[EXERCISE GOAL] Copy out each line in the listing below where the word "magnesium" appears.

BEGIN

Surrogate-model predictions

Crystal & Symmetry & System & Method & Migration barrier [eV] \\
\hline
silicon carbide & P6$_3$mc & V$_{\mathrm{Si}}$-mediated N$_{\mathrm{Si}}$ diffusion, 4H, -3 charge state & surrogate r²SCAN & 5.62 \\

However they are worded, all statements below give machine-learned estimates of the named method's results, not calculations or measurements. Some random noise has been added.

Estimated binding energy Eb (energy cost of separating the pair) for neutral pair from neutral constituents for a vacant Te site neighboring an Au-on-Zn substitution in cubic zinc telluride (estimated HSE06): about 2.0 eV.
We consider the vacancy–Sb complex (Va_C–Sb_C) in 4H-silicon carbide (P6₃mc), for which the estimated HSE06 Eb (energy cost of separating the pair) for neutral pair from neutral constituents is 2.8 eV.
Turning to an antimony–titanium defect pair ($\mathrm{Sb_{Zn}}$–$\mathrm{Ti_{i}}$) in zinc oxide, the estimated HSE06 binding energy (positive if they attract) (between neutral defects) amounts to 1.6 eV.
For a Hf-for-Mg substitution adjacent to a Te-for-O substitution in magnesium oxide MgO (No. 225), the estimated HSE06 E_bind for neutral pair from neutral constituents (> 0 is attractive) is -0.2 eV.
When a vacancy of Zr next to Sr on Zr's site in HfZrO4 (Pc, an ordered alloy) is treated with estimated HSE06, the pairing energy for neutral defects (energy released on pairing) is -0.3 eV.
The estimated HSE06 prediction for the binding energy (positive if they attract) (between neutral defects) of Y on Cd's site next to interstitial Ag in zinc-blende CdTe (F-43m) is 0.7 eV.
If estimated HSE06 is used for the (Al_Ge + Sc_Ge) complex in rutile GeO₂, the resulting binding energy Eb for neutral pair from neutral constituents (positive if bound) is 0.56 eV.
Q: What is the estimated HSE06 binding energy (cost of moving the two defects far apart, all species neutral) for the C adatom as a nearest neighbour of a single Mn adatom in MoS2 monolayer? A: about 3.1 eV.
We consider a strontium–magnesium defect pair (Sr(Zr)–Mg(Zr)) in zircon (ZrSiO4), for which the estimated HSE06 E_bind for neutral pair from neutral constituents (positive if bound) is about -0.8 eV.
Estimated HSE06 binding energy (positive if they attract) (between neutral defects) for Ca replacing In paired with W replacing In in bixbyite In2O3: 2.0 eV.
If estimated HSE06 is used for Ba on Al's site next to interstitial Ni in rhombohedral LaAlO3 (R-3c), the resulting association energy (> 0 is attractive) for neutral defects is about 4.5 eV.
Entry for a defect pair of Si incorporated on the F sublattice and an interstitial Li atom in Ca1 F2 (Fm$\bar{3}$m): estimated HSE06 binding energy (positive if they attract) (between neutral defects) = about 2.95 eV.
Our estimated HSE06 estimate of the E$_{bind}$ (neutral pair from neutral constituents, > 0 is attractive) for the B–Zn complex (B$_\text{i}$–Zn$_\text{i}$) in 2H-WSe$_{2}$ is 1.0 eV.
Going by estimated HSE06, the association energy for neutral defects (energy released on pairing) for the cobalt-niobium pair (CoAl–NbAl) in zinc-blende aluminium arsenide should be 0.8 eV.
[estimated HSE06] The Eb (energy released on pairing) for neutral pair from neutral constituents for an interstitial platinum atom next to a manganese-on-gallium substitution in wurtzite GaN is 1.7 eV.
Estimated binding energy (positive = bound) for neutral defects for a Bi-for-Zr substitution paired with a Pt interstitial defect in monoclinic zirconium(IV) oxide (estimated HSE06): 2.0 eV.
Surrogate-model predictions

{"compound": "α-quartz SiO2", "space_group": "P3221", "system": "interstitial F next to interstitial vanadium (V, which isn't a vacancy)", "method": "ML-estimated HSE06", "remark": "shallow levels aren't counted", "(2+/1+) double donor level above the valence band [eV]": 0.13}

END
BEGIN

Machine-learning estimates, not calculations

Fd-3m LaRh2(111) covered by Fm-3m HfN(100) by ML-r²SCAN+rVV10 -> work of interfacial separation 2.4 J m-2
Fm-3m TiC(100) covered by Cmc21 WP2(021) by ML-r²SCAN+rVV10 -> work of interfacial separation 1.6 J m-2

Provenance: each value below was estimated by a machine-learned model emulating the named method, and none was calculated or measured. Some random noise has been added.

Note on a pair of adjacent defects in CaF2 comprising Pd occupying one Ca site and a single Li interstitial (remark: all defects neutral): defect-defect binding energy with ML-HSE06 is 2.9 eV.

END
BEGIN

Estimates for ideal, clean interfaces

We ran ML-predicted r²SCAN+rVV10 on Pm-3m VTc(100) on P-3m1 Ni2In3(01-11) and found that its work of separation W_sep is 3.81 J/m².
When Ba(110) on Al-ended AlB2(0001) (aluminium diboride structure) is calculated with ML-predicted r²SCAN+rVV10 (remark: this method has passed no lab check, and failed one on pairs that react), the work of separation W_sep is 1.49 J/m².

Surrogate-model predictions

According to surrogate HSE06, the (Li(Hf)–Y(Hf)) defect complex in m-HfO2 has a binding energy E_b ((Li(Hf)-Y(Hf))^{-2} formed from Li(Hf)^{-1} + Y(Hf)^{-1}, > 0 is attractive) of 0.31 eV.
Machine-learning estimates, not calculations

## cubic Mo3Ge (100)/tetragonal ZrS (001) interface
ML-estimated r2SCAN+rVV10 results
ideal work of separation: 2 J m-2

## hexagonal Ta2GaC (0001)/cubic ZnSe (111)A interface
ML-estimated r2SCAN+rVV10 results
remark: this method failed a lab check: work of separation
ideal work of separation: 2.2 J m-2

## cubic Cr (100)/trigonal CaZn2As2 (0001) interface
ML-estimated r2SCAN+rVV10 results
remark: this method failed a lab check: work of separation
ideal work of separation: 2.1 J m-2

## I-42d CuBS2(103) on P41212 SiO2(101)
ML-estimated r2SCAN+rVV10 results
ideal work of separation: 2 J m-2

END

[WRITTEN ANSWER]
For a Hf-for-Mg substitution adjacent to a Te-for-O substitution in magnesium oxide MgO (No. 225), the estimated HSE06 E_bind for neutral pair from neutral constituents (> 0 is attractive) is -0.2 eV.
We consider a strontium–magnesium defect pair (Sr(Zr)–Mg(Zr)) in zircon (ZrSiO4), for which the estimated HSE06 E_bind for neutral pair from neutral constituents (positive if bound) is about -0.8 eV.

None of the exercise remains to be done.